## [Exercise aim]
Lines from the first one down to the one containing "0.140 | 0.078 |" in the data below are the only ones needed; please return them exactly, both ends included.

Stored dataset items

| Path (Å) | x | y | z | Energy (eV) |
| --- | --- | --- | --- | --- |
| 0.00 | 0.325 | 0.791 | 0.273 | 0.093 |
| 1.91 | 0.498 | 0.833 | 0.246 | 0.112 |
| 3.82 | 0.470 | 0.826 | 0.249 | 0.086 |
| 5.72 | 0.611 | 0.884 | 0.211 | 0.176 |
| 7.10 | 0.724 | 0.927 | 0.180 | 0.131 |
| 8.48 | 0.758 | 0.941 | 0.170 | 0.119 |
| 9.87 | 0.793 | 0.955 | 0.160 | 0.078 |
| 11.26 | 0.807 | 0.962 | 0.158 | 0.034 |
| 12.64 | 0.854 | 0.969 | 0.140 | 0.078 |

Hop 15 takes the ion from the site of atom 33 in cell [0 0 0] to that of atom 27. At the highest image its neighbours are Cl at 3.68, Cl at 3.80, Cl at 3.94, Cl at 3.94, Xe at 4.00, Cl at 4.01 Å.

| Path (Å) | x | y | z | Energy (eV) |
| --- | --- | --- | --- | --- |
| 0.00 | 0.433 | 0.577 | 0.752 | 0.108 |
| 0.83 | 0.499 | 0.562 | 0.769 | 0.097 |
| 1.64 | 0.594 | 0.534 | 0.793 | 0.126 |
| 2.46 | 0.649 | 0.519 | 0.807 | 0.189 |
| 3.30 | 0.659 | 0.519 | 0.809 | 0.362 |
| 4.12 | 0.668 | 0.516 | 0.810 | 0.384 |
| 4.94 | 0.749 | 0.483 | 0.838 | 0.400 |
| 5.95 | 0.837 | 0.436 | 0.872 | 0.376 |
| 6.97 | 0.925 | 0.391 | 0.895 | 0.352 |

Hop 21 takes the ion from the site of atom 34 in cell [0 0 0] to that of atom 28. At the highest image its neighbours are Xe at 3.96, Xe at 4.04, Xe at 4.06, Xe at 4.26, Cl at 4.43, Cl at 4.57 Å. The tries that converged had saddles at 0.371 and 0.555 eV.

| Path (Å) | x | y | z | Energy (eV) |
| --- | --- | --- | --- | --- |
| 0.00 | 0.884 | 0.684 | 0.115 | 0.044 |
| 1.05 | 0.898 | 0.711 | 0.100 | 0.048 |
| 2.11 | 0.917 | 0.758 | 0.077 | 0.089 |
| 3.18 | 0.925 | 0.817 | 0.064 | 0.165 |
| 4.25 | 0.924 | 0.865 | 0.064 | 0.294 |
| 5.31 | 0.923 | 0.867 | 0.065 | 0.371 |
| 6.59 | 0.906 | 0.936 | 0.085 | 0.313 |
| 7.87 | 0.887 | 0.977 | 0.115 | 0.229 |
| 9.16 | 0.871 | 0.993 | 0.133 | 0.210 |

Hop 24 takes the ion from the site of atom 29 in cell [−1 0 0] to that of atom 29. At the highest image its neighbours are Cl at 3.68, Cl at 3.79, Cl at 3.85, Xe at 4.01, Cl at 4.19, Cl at 4.22 Å.

| Path (Å) | x | y | z | Energy (eV) |
| --- | --- | --- | --- | --- |
| 0.00 | -0.648 | 0.109 | 0.254 | 0.159 |
| 3.22 | -0.340 | 0.077 | 0.236 | 0.276 |
| 6.45 | 0.223 | 0.109 | 0.240 | 0.335 |
| 9.69 | -0.048 | 0.082 | 0.236 | 0.468 |
| 13.45 | -0.447 | 0.076 | 0.249 | 0.093 |
| 17.20 | -0.645 | 0.102 | 0.266 | 0.165 |
| 20.96 | -0.522 | 0.082 | 0.262 | 0.131 |
| 24.72 | 0.097 | 0.087 | 0.259 | 0.205 |
| 28.49 | 0.382 | 0.094 | 0.261 | 0.089 |

Hop 26 takes the ion from the site of atom 32 in cell [−1 0 0] to that of atom 32. At the highest image its neighbours are Cl at 3.90, Cl at 3.95, Cl at 3.95, Cl at 4.06, Xe at 4.09, Cl at 4.10 Å.

| Path (Å) | x | y | z | Energy (eV) |
| --- | --- | --- | --- | --- |
| 0.00 | -0.681 | 0.781 | 0.275 | 0.093 |
| 2.53 | -0.464 | 0.809 | 0.277 | 0.170 |
| 5.06 | -0.001 | 0.813 | 0.286 | 0.266 |
| 7.60 | 0.280 | 0.797 | 0.276 | 0.126 |
| 10.12 | 0.254 | 0.804 | 0.283 | 0.371 |
| 12.62 | 0.264 | 0.802 | 0.281 | 0.312 |
| 15.11 | 0.285 | 0.783 | 0.268 | 0.380 |
| 18.13 | 0.320 | 0.786 | 0.271 | 0.249 |
| 21.14 | 0.366 | 0.785 | 0.271 | 0.096 |

Hop 30 takes the ion from the site of atom 31 in cell [−1 0 0] to that of atom 31. At the highest image its neighbours are Cl at 3.65, Cl at 3.82, Xe at 3.94, Xe at 3.96, Cl at 4.38, Cl at 4.45 Å.

| Path (Å) | x | y | z | Energy (eV) |
| --- | --- | --- | --- | --- |
| 0.00 | -0.616 | 0.174 | 0.992 | 0.473 |
| 2.33 | -0.485 | 0.174 | 0.983 | 0.453 |
| 4.65 | -0.115 | 0.185 | 0.986 | 0.639 |
| 7.22 | 0.304 | 0.181 | 0.992 | 0.431 |
| 9.78 | 0.338 | 0.182 | 0.996 | 0.230 |
| 12.36 | 0.336 | 0.186 | 0.998 | 0.123 |
| 14.94 | 0.313 | 0.177 | 0.994 | 0.228 |
| 17.51 | 0.304 | 0.175 | 0.991 | 0.326 |
| 20.10 | 0.412 | 0.174 | 0.993 | 0.283 |

Hop 31 takes the ion from the site of atom 36 in cell [0 0 0] to that of atom 33. At the highest image its neighbours are Cl at 3.61, Cl at 3.69, Cl at 3.69, Cl at 3.72, Cl at 3.93, Cl at 3.95 Å.

| Path (Å) | x | y | z | Energy (eV) |
| --- | --- | --- | --- | --- |
| 0.00 | 0.651 | 0.953 | 0.716 | 0.667 |
| 2.08 | 0.561 | 0.929 | 0.724 | 0.779 |
| 4.16 | 0.496 | 0.885 | 0.727 | 0.965 |
| 6.23 | 0.480 | 0.780 | 0.732 | 1.139 |
| 8.16 | 0.488 | 0.844 | 0.730 | 0.270 |
| 10.08 | 0.510 | 0.851 | 0.735 | 0.461 |
| 12.00 | 0.494 | 0.730 | 0.748 | 0.503 |
| 13.92 | 0.518 | 0.633 | 0.741 | 0.333 |
| 15.85 | 0.482 | 0.592 | 0.740 | 0.304 |

A hop's forward barrier is its saddle less its start, and its backward one the saddle less its end. The last column is the furthest that any other atom ends from where it began, which is large when the hop rearranges its surroundings.

| Hop | Length (Å) | Start (eV) | Saddle (eV) | End (eV) | Forward (eV) | Back (eV) | Steps | Others move (Å) |
| --- | --- | --- | --- | --- | --- | --- | --- | --- |
| 1 | 4.09 | did not converge |  |  |  |  |  |  |
| 2 | 4.14 | did not converge |  |  |  |  |  |  |
| 3 | 4.15 | 0.126 | 0.253 | 0.041 | 0.126 | 0.212 | 302 | 0.97 |
| 4 | 4.16 | 0.096 | 0.754 | 0.698 | 0.658 | 0.056 | 179 | 1.72 |
| 5 | 4.16 | did not converge |  |  |  |  |  |  |
| 6 | 4.17 | did not converge |  |  |  |  |  |  |
| 7 | 4.18 | 0.098 | 0.182 | 0.143 | 0.085 | 0.039 | 370 | 0.66 |
| 8 | 4.20 | did not converge |  |  |  |  |  |  |
| 9 | 4.20 | did not converge |  |  |  |  |  |  |
| 10 | 4.22 | did not converge |  |  |  |  |  |  |
| 11 | 4.22 | 0.093 | 0.176 | 0.078 | 0.083 | 0.099 | 352 | 0.76 |
| 12 | 4.22 | did not converge |  |  |  |  |  |  |
| 13 | 4.23 | did not converge |  |  |  |  |  |  |
| 14 | 4.24 | did not converge |  |  |  |  |  |  |
| 15 | 4.29 | 0.108 | 0.400 | 0.352 | 0.292 | 0.048 | 96 | 0.88 |
| 16 | 4.30 | did not converge |  |  |  |  |  |  |
| 17 | 4.32 | did not converge |  |  |  |  |  |  |
| 18 | 4.35 | did not converge |  |  |  |  |  |  |
| 19 | 4.38 | did not converge |  |  |  |  |  |  |
| 20 | 4.38 | did not converge |  |  |  |  |  |  |
| 21 | 4.39 | 0.044 | 0.371 | 0.210 | 0.327 | 0.161 | 148 | 1.02 |
| 22 | 4.91 | did not converge |  |  |  |  |  |  |
| 23 | 5.05 | did not converge |  |  |  |  |  |  |
| 24 | 5.16 | 0.159 | 0.468 | 0.089 | 0.309 | 0.379 | 333 | 1.00 |
| 25 | 5.16 | did not converge |  |  |  |  |  |  |
| 26 | 5.16 | 0.093 | 0.380 | 0.096 | 0.288 | 0.285 | 283 | 1.32 |
| 27 | 5.16 | did not converge |  |  |  |  |  |  |
| 28 | 5.16 | did not converge |  |  |  |  |  |  |
| 29 | 5.16 | did not converge |  |  |  |  |  |  |
| 30 | 5.16 | 0.473 | 0.639 | 0.283 | 0.167 | 0.357 | 370 | 0.82 |
| 31 | 5.67 | 0.667 | 1.139 | 0.304 | 0.472 | 0.835 | 164 | 1.28 |

The energy along 10 hops of an Xe vacancy in polymorph S42, with a point for each image of the band. The coloured ones are those that first open a way across the crystal.

The ends also give a vacancy's energy on each kind of site. Where the lowest and highest differ, the vacancy can relax in more than one way.

| Atoms | Lowest end (eV) | Highest end (eV) |
| --- | --- | --- |
| 34 | 0.041 | 0.210 |
| 28 | 0.044 | 0.098 |
| 32 | 0.078 | 0.126 |
| 29 | 0.089 | 0.159 |
| 27 | 0.096 | 0.108 |
| 31 | 0.283 | 0.698 |
| 36 | 0.304 | 0.304 |
| 33 | 0.352 | 0.667 |

An easy hop may only rattle a vacancy between two sites. So the hops and their copies under the symmetry were added in order of their saddles, until they joined a site to its own image in another cell. That saddle, measured from the lowest vacancy, is the barrier to crossing the crystal.

| Crosses | Barrier (eV) | Set by hop |
| --- | --- | --- |
| along [1 0 0] | 0.371 | 21 |

The Xe sites of polymorph S42 (outlined) and the hops between them whose saddles lie at most 0.37 eV above the lowest vacancy, drawn as straight lines and coloured by that height. They cross the crystal along [1 0 0]. The black outline is the smallest cell (a, b, c = 5.16, 15.36, 17.43 Å; α, β, γ = 73°, 86°, 89°), whose axes needn't be the conventional cell's. Hops that overlap in projection may lie at different depths.

A vacancy's strain and charge reach its images, so the limiting hop was found again in 4×2×1 cells (288 sites, 16.6 Å wide). The largest of the changes in a hop's forward barrier, its backward barrier and its saddle's height above the band's lowest point is taken as the error, or 0.01 eV if it's less.

| Hop | The band's energies in the larger box (eV) | Forward and back there (eV) | In the first box (eV) |
| --- | --- | --- | --- |
| 21 | 0.000, 0.071, 0.611, 1.843, 1.930, 1.875, 0.836, 0.611, 0.591 | 1.930, 1.339 | 0.327, 0.161 |

In hop 21 the difference between the ends, or the band's dip below its start, changes by over 0.1 eV, so the vacancy relaxed differently in the larger box.

An Xe vacancy crosses the crystal along [1 0 0] over 0.37 ± 1.60 eV. The error is the change in the limiting hop's own barrier in a larger box,
  though a way in more directions may need an earlier row's hop too, and share its error. It leaves out any change in that hop's height above the lowest vacancy, and the potential's own error. The barrier in another direction isn't known, as the bands that would join the sites that way did not converge. Of the 31 bands, 21 did not converge and are left out, so an easier way may exist.

No run with vacancies was made. The crystal didn't hold at two temperatures.

The bands of polymorph S42 start from the undistorted cell, and in molecular dynamics at 300 K the atoms leave this cell's arrangement (mean order 0.01), and 213 of 216 move over 2 Å once the run has settled.

Xe sits here as unbonded atoms, so the cell's charge of -2, taken from its nominal one, amounts to added electrons, and its barrier is neither an ion's nor a neutral vacancy's.

Cl has a bond to Cl at 20 of its 24 sites, so the cell's charge, taken from its nominal one, needn't be that of a vacancy there.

## [Response area]
| Path (Å) | x | y | z | Energy (eV) |
| --- | --- | --- | --- | --- |
| 0.00 | 0.325 | 0.791 | 0.273 | 0.093 |
| 1.91 | 0.498 | 0.833 | 0.246 | 0.112 |
| 3.82 | 0.470 | 0.826 | 0.249 | 0.086 |
| 5.72 | 0.611 | 0.884 | 0.211 | 0.176 |
| 7.10 | 0.724 | 0.927 | 0.180 | 0.131 |
| 8.48 | 0.758 | 0.941 | 0.170 | 0.119 |
| 9.87 | 0.793 | 0.955 | 0.160 | 0.078 |
| 11.26 | 0.807 | 0.962 | 0.158 | 0.034 |
| 12.64 | 0.854 | 0.969 | 0.140 | 0.078 |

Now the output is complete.